### Work to complete
Transcribe the data that follows. Match it character for character.

[Collected data]
Calculated properties

## wurtzite AlN with Mg on 4.17% of the cation sites and V on 2.08% of the cation sites, stress-free, one quasi-random Al45Mg2VN48 cell, single domain
PBEsol results
remark: not checked against measurements
C$_{11}$: 362 GPa
C$_{12}$: 135 GPa
C$_{13}$: 108 GPa
C$_{33}$: 329 GPa
C$_{44}$: 106 GPa

## polar orthorhombic (Pca21) HfO2 with Ti on 6.25% of the cation sites, (111) film at +1% biaxial strain, one quasi-random Hf30Ti2O64 cell, single domain, axis 1 the long one and 3 along the polarization as counted from fluorite
r²SCAN results
remark: not checked against measurements
C$_{11}$: 268 GPa
C$_{22}$: 385 GPa
C$_{33}$: 386 GPa
C$_{23}$: 111 GPa
C$_{13}$: 60 GPa
C$_{12}$: 90 GPa

## polar orthorhombic (Pca21) ZrO2, (111) film at +3% biaxial strain, single domain, axis 1 the long one and 3 along the polarization as counted from fluorite
PBEsol results
remark: not checked against measurements
C$_{11}$: 238 GPa
C$_{22}$: 343 GPa
C$_{33}$: 349 GPa
C$_{23}$: 101 GPa
C$_{13}$: 59 GPa
C$_{12}$: 75 GPa

## polar orthorhombic (Pca21) HfO$_2$ with Mg on 9.38% of the cation sites and compensating vacancies on 4.69% of the O sites, 0 GPa, Hf$_{29}$Mg$_3$O$_{61}$ quasirandom supercell, single configuration, single domain, 1-axis on the long axis, 3-axis on the polarization vector as defined from cubic fluorite
LDA results
remark: not checked against measurements
C$_{11}$: 336 GPa
C$_{22}$: 380 GPa
C$_{33}$: 379 GPa
C$_{23}$: 128 GPa
C$_{13}$: 123 GPa
C$_{12}$: 154 GPa

## wz-ZnO with Hf and compensating vacancies on 4.17% and 4.17% of the cation lattice sites, respectively, zero stress, single Zn$_{44}$Hf$_2$O$_{48}$ SQS, monodomain state
PBEsol results
remark: not checked against measurements; the gap is narrow, which makes responses unsure
C$_{11}$: 178 GPa
C$_{12}$: 108 GPa
C$_{13}$: 94 GPa
C$_{33}$: 157 GPa
C$_{44}$: 34 GPa

## HfO$_2$ in the polar orthorhombic Pca2_1 structure doped with Sn at 6.25% of cation sites and containing uncompensated O vacancies at 1.56% of O sites, 0 GPa, Hf$_{30}$Sn$_2$O$_{63}$ quasirandom supercell, single configuration, single domain, 1-axis on the long axis, 3-axis on the polarization vector as defined from cubic fluorite
PBEsol results
remark: not checked against measurements
C$_{11}$: 355 GPa
C$_{22}$: 370 GPa
C$_{33}$: 368 GPa
C$_{23}$: 120 GPa
C$_{13}$: 102 GPa
C$_{12}$: 133 GPa

## polar Pca2₁ orthorhombic Hf$_{0.5}$Zr$_{0.5}$O$_2$, biaxially strained (+2%) (001) film, one Hf$_{16}$Zr$_{16}$O$_{64}$ special quasi-random supercell, monodomain state, direction 1 the long axis and direction 3 the polar axis, with P measured from fluorite
r²SCAN results
remark: not checked against measurements
C$_{11}$: 223 GPa
C$_{22}$: 371 GPa
C$_{33}$: 359 GPa
C$_{23}$: 108 GPa
C$_{13}$: 58 GPa
C$_{12}$: 64 GPa

## Mg/Zr co-substituted wurtzite Al$_{0.75}$Sc$_{0.25}$N with cation-site fractions of 2.08% Mg and 2.08% Zr, zero stress, single Al$_{34}$Sc$_{12}$ZrMgN$_{48}$ SQS, monodomain state
r2SCAN+rVV10 results
remark: not checked against measurements
C$_{11}$: 322 GPa
C$_{12}$: 147 GPa
C$_{13}$: 129 GPa
C$_{33}$: 242 GPa
C$_{44}$: 103 GPa

## vacancy-compensated Ca-doped wurtzite AlN (Ca on 18.8% of cation sites, vacancies on 6.25% of N sites), zero stress, single Al$_{39}$Ca$_9$N$_{45}$ SQS, monodomain state
LDA results
remark: not checked against measurements
C$_{11}$: 270 GPa
C$_{12}$: 130 GPa
C$_{13}$: 98 GPa
C$_{33}$: 200 GPa
C$_{44}$: 86 GPa

## gadolinium- and gallium-doped Pca2_1 Hf$_{0.5}$Zr$_{0.5}$O$_2$ with the two dopants on 6.25% and 6.25% of the cation sites respectively and 3.12% of the O sites vacant for charge compensation, 0 GPa, Hf$_{14}$Zr$_{14}$Gd$_2$Ga$_2$O$_{62}$ quasirandom supercell, single configuration, single domain, 1-axis on the long axis, 3-axis on the polarization vector as defined from cubic fluorite
HSE06 results
remark: not checked against measurements
C$_{11}$: 322 GPa
C$_{22}$: 391 GPa
C$_{33}$: 385 GPa
C$_{23}$: 129 GPa
C$_{13}$: 101 GPa
C$_{12}$: 127 GPa

## Zn/Hf co-substituted wurtzite AlN with cation-site fractions of 16.7% Zn and 16.7% Hf, single-domain (0001) epitaxial film, +3% biaxial strain, alloy modeled by one Al$_{32}$Zn$_8$Hf$_8$N$_{48}$ SQS
r2SCAN+rVV10 results
remark: not checked against measurements
C$_{11}$: 288 GPa
C$_{12}$: 117 GPa
C$_{13}$: 118 GPa
C$_{33}$: 198 GPa
C$_{44}$: 110 GPa

## wurtzite AlN with Gd on 8.33% of the cation sites, (0001) film at +2% biaxial strain, one quasi-random Al44Gd4N48 cell, single domain
r2SCAN+rVV10 results
remark: not checked against measurements
C$_{11}$: 325 GPa
C$_{12}$: 115 GPa
C$_{13}$: 109 GPa
C$_{33}$: 289 GPa
C$_{44}$: 115 GPa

### Written response
Calculated properties

## wurtzite AlN with Mg on 4.17% of the cation sites and V on 2.08% of the cation sites, stress-free, one quasi-random Al45Mg2VN48 cell, single domain
PBEsol results
remark: not checked against measurements
C$_{11}$: 362 GPa
C$_{12}$: 135 GPa
C$_{13}$: 108 GPa
C$_{33}$: 329 GPa
C$_{44}$: 106 GPa

## polar orthorhombic (Pca21) HfO2 with Ti on 6.25% of the cation sites, (111) film at +1% biaxial strain, one quasi-random Hf30Ti2O64 cell, single domain, axis 1 the long one and 3 along the polarization as counted from fluorite
r²SCAN results
remark: not checked against measurements
C$_{11}$: 268 GPa
C$_{22}$: 385 GPa
C$_{33}$: 386 GPa
C$_{23}$: 111 GPa
C$_{13}$: 60 GPa
C$_{12}$: 90 GPa

## polar orthorhombic (Pca21) ZrO2, (111) film at +3% biaxial strain, single domain, axis 1 the long one and 3 along the polarization as counted from fluorite
PBEsol results
remark: not checked against measurements
C$_{11}$: 238 GPa
C$_{22}$: 343 GPa
C$_{33}$: 349 GPa
C$_{23}$: 101 GPa
C$_{13}$: 59 GPa
C$_{12}$: 75 GPa

## polar orthorhombic (Pca21) HfO$_2$ with Mg on 9.38% of the cation sites and compensating vacancies on 4.69% of the O sites, 0 GPa, Hf$_{29}$Mg$_3$O$_{61}$ quasirandom supercell, single configuration, single domain, 1-axis on the long axis, 3-axis on the polarization vector as defined from cubic fluorite
LDA results
remark: not checked against measurements
C$_{11}$: 336 GPa
C$_{22}$: 380 GPa
C$_{33}$: 379 GPa
C$_{23}$: 128 GPa
C$_{13}$: 123 GPa
C$_{12}$: 154 GPa

## wz-ZnO with Hf and compensating vacancies on 4.17% and 4.17% of the cation lattice sites, respectively, zero stress, single Zn$_{44}$Hf$_2$O$_{48}$ SQS, monodomain state
PBEsol results
remark: not checked against measurements; the gap is narrow, which makes responses unsure
C$_{11}$: 178 GPa
C$_{12}$: 108 GPa
C$_{13}$: 94 GPa
C$_{33}$: 157 GPa
C$_{44}$: 34 GPa

## HfO$_2$ in the polar orthorhombic Pca2_1 structure doped with Sn at 6.25% of cation sites and containing uncompensated O vacancies at 1.56% of O sites, 0 GPa, Hf$_{30}$Sn$_2$O$_{63}$ quasirandom supercell, single configuration, single domain, 1-axis on the long axis, 3-axis on the polarization vector as defined from cubic fluorite
PBEsol results
remark: not checked against measurements
C$_{11}$: 355 GPa
C$_{22}$: 370 GPa
C$_{33}$: 368 GPa
C$_{23}$: 120 GPa
C$_{13}$: 102 GPa
C$_{12}$: 133 GPa

## polar Pca2₁ orthorhombic Hf$_{0.5}$Zr$_{0.5}$O$_2$, biaxially strained (+2%) (001) film, one Hf$_{16}$Zr$_{16}$O$_{64}$ special quasi-random supercell, monodomain state, direction 1 the long axis and direction 3 the polar axis, with P measured from fluorite
r²SCAN results
remark: not checked against measurements
C$_{11}$: 223 GPa
C$_{22}$: 371 GPa
C$_{33}$: 359 GPa
C$_{23}$: 108 GPa
C$_{13}$: 58 GPa
C$_{12}$: 64 GPa

## Mg/Zr co-substituted wurtzite Al$_{0.75}$Sc$_{0.25}$N with cation-site fractions of 2.08% Mg and 2.08% Zr, zero stress, single Al$_{34}$Sc$_{12}$ZrMgN$_{48}$ SQS, monodomain state
r2SCAN+rVV10 results
remark: not checked against measurements
C$_{11}$: 322 GPa
C$_{12}$: 147 GPa
C$_{13}$: 129 GPa
C$_{33}$: 242 GPa
C$_{44}$: 103 GPa

## vacancy-compensated Ca-doped wurtzite AlN (Ca on 18.8% of cation sites, vacancies on 6.25% of N sites), zero stress, single Al$_{39}$Ca$_9$N$_{45}$ SQS, monodomain state
LDA results
remark: not checked against measurements
C$_{11}$: 270 GPa
C$_{12}$: 130 GPa
C$_{13}$: 98 GPa
C$_{33}$: 200 GPa
C$_{44}$: 86 GPa

## gadolinium- and gallium-doped Pca2_1 Hf$_{0.5}$Zr$_{0.5}$O$_2$ with the two dopants on 6.25% and 6.25% of the cation sites respectively and 3.12% of the O sites vacant for charge compensation, 0 GPa, Hf$_{14}$Zr$_{14}$Gd$_2$Ga$_2$O$_{62}$ quasirandom supercell, single configuration, single domain, 1-axis on the long axis, 3-axis on the polarization vector as defined from cubic fluorite
HSE06 results
remark: not checked against measurements
C$_{11}$: 322 GPa
C$_{22}$: 391 GPa
C$_{33}$: 385 GPa
C$_{23}$: 129 GPa
C$_{13}$: 101 GPa
C$_{12}$: 127 GPa

## Zn/Hf co-substituted wurtzite AlN with cation-site fractions of 16.7% Zn and 16.7% Hf, single-domain (0001) epitaxial film, +3% biaxial strain, alloy modeled by one Al$_{32}$Zn$_8$Hf$_8$N$_{48}$ SQS
r2SCAN+rVV10 results
remark: not checked against measurements
C$_{11}$: 288 GPa
C$_{12}$: 117 GPa
C$_{13}$: 118 GPa
C$_{33}$: 198 GPa
C$_{44}$: 110 GPa

## wurtzite AlN with Gd on 8.33% of the cation sites, (0001) film at +2% biaxial strain, one quasi-random Al44Gd4N48 cell, single domain
r2SCAN+rVV10 results
remark: not checked against measurements
C$_{11}$: 325 GPa
C$_{12}$: 115 GPa
C$_{13}$: 109 GPa
C$_{33}$: 289 GPa
C$_{44}$: 115 GPa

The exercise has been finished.